= AIM OF THE EXERCISE =
Beginning with the first line, please repeat the entries exactly and end on the line that contains "A: The activation".

[Records contained in a dataset]
+---+

Q: What does rev-vdW-DF2 give for the elementary step CH* -> C* + H* on the Ru(0001) surface (remark: this method missed its lab check)?
A: The activation barrier from the adsorbed reactant is 0.84 eV.

Q: What does r2SCAN molecular dynamics give for one impact of a neutral 25 eV Ar atom on slab of Si$_{0.5}$Ge$_{0.5}$(100)-(2×1) with one Cl at each end of every surface dimer (incident along the normal, aimed at a point 0.1 Å from the highest atom, which is Cl, on a line that passes 0.10 Å from Cl 2.0 Å above the top and 0.75 Å from Ge at the top, slab at 0 K) (remark: not checked against measurements; one trajectory, not a mean)?
A: The kinetic energy of the reflected Ar is 1.55 eV, the share of its energy that the reflected Ar keeps is 6.2 %, the exit angle of the reflected Ar (from the normal) is 28 degrees and the scattering angle of the reflected Ar (from its incident direction) is 152 degrees.

Q: What does HSE give for a Ge dangling bond bonded to two O atoms and one Ge atom near the interface between GeO$_2$ and Ge(001) in model 2 (1.1 Å into the amorphous GeO2 from interface 1, total charge 0, reaction: Ge• + H2 → Ge-H + H) (remark: one path at one site in one model; not checked against measurements)?
A: The forward barrier is 1.27 eV.

Q: What does PBE0-D3(BJ)/SMD//B3LYP-D4 give for the Ga-O bond-breaking reaction in wet etching of Ga silicate by aqueous HCl (cluster model Ga(OH)$_2$(H$_2$O)-OSi(OH)$_3$) (via initial addition of the incoming ligand to the metal, 1 M etchant as a preformed complex, 3 added explicit waters) (remark: this method missed its lab check; the metal has fewer neighbors than in many solids, so may react far more easily than its film; the metal may hold too few waters; ωB97M-V's barriers on metals are below measured ones; forms with a further bridge, which can be much lower, were left out)?
A: The Gibbs energy barrier at 25 °C (largest rise from the reactants or any minimum reached first) is 34.3 kJ/mol and the log10 of the Eyring rate per bond in s⁻¹ (25 °C, 1 mol/L of preassociated etchant) is 6.8.

Q: What does r2SCAN+rVV10 give for a neutral P atom on Si's site in hydrogen-passivated silicon (111) surface (1.15 nm² supercell) (remark: this method missed its lab check)?
A: The segregation energy from the eighth atomic layer to the top atomic layer (negative if favourable) is 0.17 eV, the segregation energy from the eighth atomic layer to the second atomic layer (negative if favourable) is -0.02 eV, the segregation energy from the eighth atomic layer to the third atomic layer (negative if favourable) is 0.02 eV, the segregation energy from the eighth atomic layer to the fourth atomic layer (negative if favourable) is 0.01 eV and the segregation energy from the eighth atomic layer to the top atomic layer, with that site's H gone to the gas as ½ H2 (negative if favourable) is -0.52 eV.

Q: What does scalar-relativistic PBE0 give for an isolated pair of neutral Ne and Cd atoms (lowest electronic state found, head-on collision, by centre-of-mass energy) (remark: not checked against measurements)?
A: The distance of closest approach (at 1 eV) is 2.131 Å, the distance of closest approach (at 3 eV) is 1.805 Å, the distance of closest approach (at 10 eV) is 1.493 Å, the distance of closest approach (at 30 eV) is 1.239 Å, the distance of closest approach (at 100 eV) is 0.963 Å and the distance of closest approach (at 300 eV) is 0.713 Å.

Q: What does RPBE-D3//r2SCAN+rVV10 give for O$_3$ on a fluorinated bixbyite In$_2$O$_3$(111) slab with 3.4 F in bridging sites per nm² (molecular adsorption, coverage 0.56 nm⁻²) (remark: not checked against measurements)?
A: The adsorption energy (negative if bound) is -0.43 eV.

Q: What does ωB97M-V//ωB97X-D3(BJ) give for the gas-phase dissociative ionization e⁻ + Si(NMe2)(OMe)2 → Si(NMe2)(OMe) + OCH3⁺ (rearranged) + 2 e⁻ (remark: not checked against measurements)?
A: The thermochemical threshold energy at 0 K is 9.74 eV.

Task: estimate the RPBE//r2SCAN+rVV10 result for hydroxylated β-Ga$_2$O$_3$(010) (initially 5.8 terminal and 5.8 bridging OH/nm²) with 0.7 OH/nm² replaced by Cl (1.37 nm² supercell).
Answer: shift of the vacuum level from the unmodified surface (against the potential deep in the slab) 0.32 eV

Q: What does r²SCAN give for polar orthorhombic Hf$_{0.5}$Zr$_{0.5}$O$_2$ with Si substituting for 6.25% of the cations (no applied stress, one quasirandom Hf$_{15}$Zr$_{15}$Si$_2$O$_{64}$ supercell, single-domain homogeneous reversal, Pbcm-mediated, O crossing from one side of the cation planes to the other) (remark: not checked against measurements)?
A: The switching barrier is 195.0 meV per formula unit, the energy of the reversed state relative to the start, with the dopants left in place is 2.1 meV per formula unit and the spontaneous polarization (half the charge switched along c) is 83.1 μC/cm².

Task: estimate the r²SCAN result for Cl on O's site in a stack of amorphous SiO2 between Mo(110) electrodes with 1.8 more O per nm² (2.0 Å from the electrode's outer plane at interface 1, at a site bonded to 2 Mo + 1 Si, 8.9×10¹³ per cm²) (remark: one site in one model; the defect moves or rebonds away from this site; includes another atom's leaving its site).
Answer: number of Bader electrons that the electrode gains from the defect -0.66, length of the Cl atom's shortest bond, to Mo 2.44 Å and Bader charge of the Cl atom -0.60 e

Q: What does rev-vdW-DF2//r2SCAN+rVV10 give for iPrOH adsorbed on amorphous HfO2 with 6.7 OH per nm² (molecular adsorption, coverage 0.84 nm⁻²) (remark: not checked against measurements; one small patch, and a learned potential made the glass)?
A: The adsorption energy (negative if bound) is -1.06 eV.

* Ta4V (Fmmm), (010) surface, 6.9 Å film: GGA-PBE density of states within about 0.2 eV of the Fermi level 1.311 states/eV per atom
* CuTe₂I (P2₁/c, No. 14), (100) slab, 7.9 Å film: RPBE work function 4.61 eV
* MgNi₂P (Pnma, No. 62), (100) slab, 6.4 Å film: MACE-MPA-0 (machine-learned potential) surface energy 1.52 J/m2
* alpha-BeSO₄, Fᵢ[0] defect, 30-atom cell, from the pure elements: GGA-PBE (remark: doubtful: it includes the strain energy of another functional's geometry) defect formation energy 1.14 eV
* YLuO₃ (P3m1, No. 156), (112̄0) slab, 5.4 Å film: SevenNet-0 (machine-learned potential) surface energy 1.50 J/m2
* marshite (CuI): HSE03 calculated band gap 2.48 eV; vs lab value: band gap 3.1 eV (γ, direct)
* BiSbS₃ (P2₁/m, No. 11), freestanding sheet, 2 layers: PBE+D3(BJ) mean distance to the nearest neighbour 2.666 Å, height between the outermost atoms 15.73 Å, mean spacing of the layers 9.166 Å
* SnSSe (P2₁/m, No. 11), freestanding sheet, 2 layers: HSE06@PBE electron affinity 5.02 eV
* Rb₂PtC₂ (P3̄m1, No. 164): GGA-PBE highest zone-centre vibration of the computed cell 1794 cm⁻¹
* fcc Fe (Fm3̄m, No. 225), (001) slab, 3.5 Å film: GGA-PBEsol (remark: not the ground state; doubtful: it includes the strain energy of another functional's geometry) surface energy 2.80 J/m2; vs lab value: Fe (γ, Fm-3m): mean surface energy 2.1 J/m² (polycrystal)
* Al2Se3 (Cc), neutral Se vacancy (site 3 of 3), 30-atom cell, Se-rich: GGA-PBEsol defect formation energy 2.28 eV
* MgCd₂Zn₃O₆ (P3m1, No. 156), Ag_Zn defect (site 2 of 3), 1 in 9: DFT-LDA (remark: doubtful: the moment doesn't fit the electron count, so bands are partly filled on this k-mesh) net spin moment of the cell 0.745 μB, largest spin moment on one atom 0.203 μB
* rock-salt NaF (Fm-3m), Ag substituting for Na, 1 in 16: PBE0 calculated widest gap near the Fermi level 6.078 eV, calculated gap between filled and empty levels 6.078 eV; vs lab value: undoped NaF (Fm-3m): band gap 11.9 eV
* WP₂ (C2/m, No. 12), Se_P defect (8-fold site), 1 in 24: MS2 (remark: doubtful: it includes the strain energy of another functional's geometry) substitution energy 1.03 eV
* InGaO3 (R-3), (0001) surface, 9.4 Å film: vdW-DF-C09 ionization energy 6.50 eV
* Co₂CuAg (P6̄m2, No. 187): SCAN density of states within about 0.4 eV of the Fermi level 0.547 states/eV per atom, spin polarisation near the Fermi level -49.43 %, largest spin moment on one atom 1.932 μB
* ordered MnSi₀.₅Ge₀.₅ (P2₁, No. 4): PET-OMat-S (machine-learned potential) (remark: without LO-TO splitting) top optical phonon 403 cm-1
* trigonal BaSi₂ (P3̄m1, No. 164), (112̄0) slab, 4.0 Å film: DFT-LDA work function 3.55 eV
* ilmenite-type MnSnO₃, Mn_Sn[0] defect, 40-atom cell: AM05 net spin moment of the cell 3 μB, largest spin moment on one atom 4.461 μB
* MoSeTe (P-3m1), sheet, 3 layers: PBE0@PBE (remark: doubtful) electron affinity 3.82 eV
* CuInO2 (P3m1), (11-20) surface, 8.6 Å film: GGA-PBEsol work function 4.74 eV
* hexagonal ZnS, Oᵢ[0] defect, 36-atom cell, Zn-rich: SevenNet-l3i5 (machine-learned potential) defect formation energy 0.30 eV
* RbBr (P4/mmm, No. 123), Se_Br defect, under +1% of biaxial strain in the (001) plane, 6.25% Se: DFT-LDA lattice constant a 4.007 Å, lattice constant c 3.919 Å, mean distance from the doped site to its 8 nearest neighbours 3.456 Å, change in volume per atom -0.899 %
* InTe-II, (001) slab, 15.7 Å film: GGA-PBEsol (remark: doubtful: it includes the strain energy of another functional's geometry) surface energy 0.34 J/m2
* Li4I3Cl (Pm-3m): rSCAN (remark: doubtful: it includes the strain energy of another functional's geometry) energy of formation -1.58 eV/atom
* Sr2HfTiO6 (I4/m): GGA-PBE energy of formation -3.23 eV/atom
* TiN, (001) slab, 8.5 Å film: GGA-PBE mean distance to the nearest neighbour 2.045 Å, distance between the film's outermost nuclei 6.455 Å, shortest distance between two atoms 1.968 Å
* R-Nb2O5 (C2/m), (100) surface, 12.9 Å film: GGA-PBEsol calculated smallest direct gap 2.334 eV; vs lab value: bulk Nb2O5 (orthorhombic, Pbam): band gap 3.5 eV
* NiCuAl2 (P4/mmm): r²SCAN energy of formation -0.47 eV/atom
* In2AlSb2As (Imm2), (010) surface, 6.6 Å film: r²SCAN ionization energy 4.95 eV
* Nb₃AlCN₃ (Pmm2, No. 25): GGA-PBE volume 10.5 Å³/atom
* wurtzite MgO (P6₃mc, No. 186), Mgᵢ[0] defect, 36-atom cell, Mg-rich: PBEsol+D3 (remark: doubtful: it includes the strain energy of another functional's geometry) defect formation energy 4.25 eV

+---+

= RESPONSE BOX =
Q: What does rev-vdW-DF2 give for the elementary step CH* -> C* + H* on the Ru(0001) surface (remark: this method missed its lab check)?
A: The activation barrier from the adsorbed reactant is 0.84 eV.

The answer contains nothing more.